> **What this task involves**: Your job is to return every line in the data holding the string "hybrid".

:::::

Simulation summary

Formula	Symmetry	System	Functional	Remark	Result
In2GaPSb2	P3m1	neutral antisite Ga on the P sublattice, cell size N_atoms = 24	DFT-LDA	doubtful: the moment doesn't fit the electron count, so bands are partly filled on this k-mesh	calculated gap between filled and empty levels 0.000 eV
ScAgV2O7	C2	neutral O vacancy (site 3 of 4), 33-atom cell	DD-PBE0	-	calculated gap between filled and empty levels 1.893 eV; net spin moment of the cell 2 μB; largest spin moment on one atom 0.749 μB
Sr4IrO6	R-3c	Se atom occupying an O lattice site, 1/24 substitution	PBE0	-	calculated gap between filled and empty levels 2.110 eV; net spin moment of the cell 4 μB; largest spin moment on one atom 0.601 μB
In2AlPAs2	P3m1	Ge atom occupying an As lattice site (site 3 of 4), 1/16 substitution	TPSSh	-	calculated gap between filled and empty levels 0.000 eV
Ga2Al4AsSb5	P3m1	Pb substituting for Al (site 2 of 4), 1 in 16	DSH	-	calculated gap between filled and empty levels 0.000 eV
Sr2LuBiO6	C2/m	neutral antisite Bi on the Sr sublattice, cell size N_atoms = 30	r2SCAN+D4	-	calculated gap between filled and empty levels 0.000 eV
AgP2BiS6	P-1	Zr atom occupying a Bi lattice site, 1/4 substitution	DD-r2SCANH	-	calculated gap between filled and empty levels 1.180 eV; net spin moment of the cell 1 μB; largest spin moment on one atom 0.563 μB
kesterite CZTSe	-	Si atom occupying a Cu lattice site (site 1 of 2), 1/8 substitution	HSE06 hybrid DFT	-	calculated gap between filled and empty levels 0.000 eV
InGa2B2P5	R3m	Te atom occupying a P lattice site (site 5 of 5), 1/15 substitution	r2SCAN+SOC	-	calculated gap between filled and empty levels 0.000 eV
Mg2CuInSe4	Cm	Hf substituting for In, 1 in 6	GGA-PBEsol	-	calculated gap between filled and empty levels 0.000 eV
RaB2SnO6	R-3	neutral Ra vacancy, 40-atom cell	optB88-vdW	doubtful: the cell's symmetry or starting geometry may have kept it from a lower structure	calculated gap between filled and empty levels 0.000 eV
SiO2 (silicon dioxide)	C2/m	N atom occupying an O lattice site (site 2 of 8), 1/24 substitution	DD-RSH-CAM	-	calculated gap between filled and empty levels 7.666 eV; net spin moment of the cell 1 μB; largest spin moment on one atom 0.641 μB
SnGe6Si	Amm2	neutral antisite Ge on the Sn sublattice, cell size N_atoms = 32	B3LYP	-	calculated gap between filled and empty levels 0.155 eV
Pb3Sn3SeTe5	P2/m	-	HSE06 hybrid DFT	-	calculated gap between filled and empty levels 0.170 eV
laitakarite (Bi4Se3)	-	-	HSEsol	-	calculated gap between filled and empty levels 0.000 eV
Mo2STe3	P-6m2	neutral Mo-on-Te antisite (site 3 of 3), 36-atom cell	rVV10	-	calculated gap between filled and empty levels 0.000 eV
LiLa2FeO6	R-3	Ca atom occupying a La lattice site, 1/8 substitution	M05-2X	not the ground state	calculated gap between filled and empty levels 0.000 eV; net spin moment of the cell 13 μB; largest spin moment on one atom 3.230 μB
Sn4PtS8Se2	P3m1	Bi substituting for Se (next to 3 Pt), 1 in 6	HSE06+D3(BJ)	-	calculated gap between filled and empty levels 0.000 eV
HgSnS	P-1	neutral S self-interstitial, cell size N_atoms = 36	BLYP	-	calculated gap between filled and empty levels 0.000 eV
WSnS4	P-3m1	P atom occupying a S lattice site (site 3 of 4), 1/24 substitution	GGA-PBEsol	-	calculated gap between filled and empty levels 0.000 eV
Rb6HgS4	P63mc	Au atom occupying a Hg lattice site, 1/4 substitution	PBE0-1/3	-	calculated gap between filled and empty levels 1.989 eV; net spin moment of the cell 1 μB; largest spin moment on one atom 0.287 μB
In2Al5P2As5	R3m	S atom occupying a P lattice site (next to 1 Al and 3 In), with 25% sulfur	GGA-PBEsol	-	calculated gap between filled and empty levels 0.000 eV
In2AlAs2Sb	I-4m2	Si atom occupying an As lattice site, 1/10 substitution	GGA-PBEsol	-	calculated gap between filled and empty levels 0.000 eV
GeSi2	P63/mmc	Mg atom occupying a Si lattice site (next to 4 Si), 1/24 substitution	HSE12	doubtful: the moment doesn't fit the electron count, so bands are partly filled on this k-mesh	calculated gap between filled and empty levels 0.000 eV; net spin moment of the cell 1 μB; largest spin moment on one atom 0.085 μB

:::::

> **Response to the task**:
kesterite CZTSe	-	Si atom occupying a Cu lattice site (site 1 of 2), 1/8 substitution	HSE06 hybrid DFT	-	calculated gap between filled and empty levels 0.000 eV
Pb3Sn3SeTe5	P2/m	-	HSE06 hybrid DFT	-	calculated gap between filled and empty levels 0.170 eV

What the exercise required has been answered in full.